### [WORK TASK]
After locating the line that contains "Al -0.091 6.993 9.34" in the records below, write out exactly that line and each line after it through the one that contains "Al 4.159 4.392 13.601", and nothing else.

### [SUPPLIED MATERIAL]
Relaxed surfaces of SiRu2Al4Fe (P4/mmm)

Miller indices refer to the conventional cell with roughly a = 3.0 Å, c = 11.2 Å. A slab's termination, or an adsorbate's site, needn't be the most stable one. Unless it was free, the lattice is the bulk crystal's, which may come from another functional.

A (001) slab (8 Al, 2 Fe, 4 Ru and 2 Si atoms, net moment 0.2 μB), relaxed in r2SCAN with the first 6 atoms held:
16
Lattice="3.0295 0 0 0 5.9913 0 0 0 24.1873" pbc="T T F"
Si 0 0 10.015
Si 0 2.996 10.015
Ru 1.515 1.498 11.426
Ru 1.515 4.493 11.426
Al 0 0 12.82
Al 0 2.996 12.82
Al 0 0 7.221
Al 0 2.996 7.261
Ru 1.515 1.495 8.577
Ru 1.515 4.496 8.577
Al 1.515 1.498 14.438
Al 1.515 4.493 14.438
Fe 0 0 15.712
Fe 0 2.996 15.713
Al 1.515 1.498 16.98
Al 1.515 4.493 16.98

A (110) slab (40 Al, 10 Fe, 20 Ru and 10 Si atoms), relaxed in r2SCAN:
80
Lattice="8.521 0 0 -4.2605 11.3848 0 0 0 22.9405" pbc="T T F"
Al -0.071 2.722 7.071
Al 4.19 2.722 7.071
Al 2.063 4.311 7.099
Al 6.324 4.311 7.099
Al -2.197 7.074 7.099
Al 2.063 7.074 7.099
Al -0.071 8.663 7.071
Al 4.19 8.663 7.071
Si 4.182 0 7.182
Si 8.443 0 7.182
Fe -0.058 5.692 7.2
Fe 4.202 5.692 7.2
Ru 2.053 1.374 7.32
Ru 6.313 1.374 7.32
Ru -2.208 10.011 7.32
Ru 2.053 10.011 7.32
Si 2.04 0 9.346
Si 6.301 0 9.346
Al 2.041 2.785 9.324
Al 6.302 2.785 9.324
Al -0.091 4.392 9.34
Al 4.17 4.392 9.34
Fe 2.045 5.692 9.327
Fe 6.306 5.692 9.327
Al -0.091 6.993 9.34
Al 4.17 6.993 9.34
Al -2.219 8.6 9.324
Al 2.041 8.6 9.324
Ru -0.088 1.43 9.382
Ru 4.173 1.43 9.382
Ru -0.088 9.955 9.382
Ru 4.173 9.955 9.382
Si 4.165 0 11.47
Si 8.425 0 11.47
Ru 2.034 1.414 11.47
Ru 6.295 1.414 11.47
Al -0.096 2.799 11.47
Al 4.165 2.799 11.47
Al 2.034 4.423 11.47
Al 6.295 4.423 11.47
Fe -0.096 5.692 11.47
Fe 4.165 5.692 11.47
Al -2.226 6.962 11.47
Al 2.034 6.962 11.47
Al -0.096 8.586 11.47
Al 4.165 8.586 11.47
Ru -2.226 9.97 11.47
Ru 2.034 9.97 11.47
Si 2.029 0 13.594
Si 6.289 0 13.594
Ru -0.104 1.43 13.559
Ru 4.157 1.43 13.559
Al 2.028 2.785 13.617
Al 6.288 2.785 13.617
Al -0.101 4.392 13.601
Al 4.159 4.392 13.601
Fe 2.024 5.692 13.613
Fe 6.284 5.692 13.613
Al -0.101 6.993 13.601
Al 4.159 6.993 13.601
Al -2.233 8.6 13.617
Al 2.028 8.6 13.617
Ru -0.104 9.955 13.559
Ru 4.157 9.955 13.559
Ru 2.016 1.374 15.621
Ru 6.277 1.374 15.621
Ru -2.244 10.011 15.621
Ru 2.016 10.011 15.621
Fe -0.133 5.692 15.741
Fe 4.127 5.692 15.741
Si 4.147 0 15.758
Si 8.408 0 15.758
Al 2.006 4.311 15.841
Al 6.266 4.311 15.841
Al -2.255 7.074 15.841
Al 2.006 7.074 15.841
Al -0.121 2.722 15.87
Al 4.14 2.722 15.87
Al -0.121 8.663 15.87
Al 4.14 8.663 15.87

### [REPLY TO THE EXERCISE]
Al -0.091 6.993 9.34
Al 4.17 6.993 9.34
Al -2.219 8.6 9.324
Al 2.041 8.6 9.324
Ru -0.088 1.43 9.382
Ru 4.173 1.43 9.382
Ru -0.088 9.955 9.382
Ru 4.173 9.955 9.382
Si 4.165 0 11.47
Si 8.425 0 11.47
Ru 2.034 1.414 11.47
Ru 6.295 1.414 11.47
Al -0.096 2.799 11.47
Al 4.165 2.799 11.47
Al 2.034 4.423 11.47
Al 6.295 4.423 11.47
Fe -0.096 5.692 11.47
Fe 4.165 5.692 11.47
Al -2.226 6.962 11.47
Al 2.034 6.962 11.47
Al -0.096 8.586 11.47
Al 4.165 8.586 11.47
Ru -2.226 9.97 11.47
Ru 2.034 9.97 11.47
Si 2.029 0 13.594
Si 6.289 0 13.594
Ru -0.104 1.43 13.559
Ru 4.157 1.43 13.559
Al 2.028 2.785 13.617
Al 6.288 2.785 13.617
Al -0.101 4.392 13.601
Al 4.159 4.392 13.601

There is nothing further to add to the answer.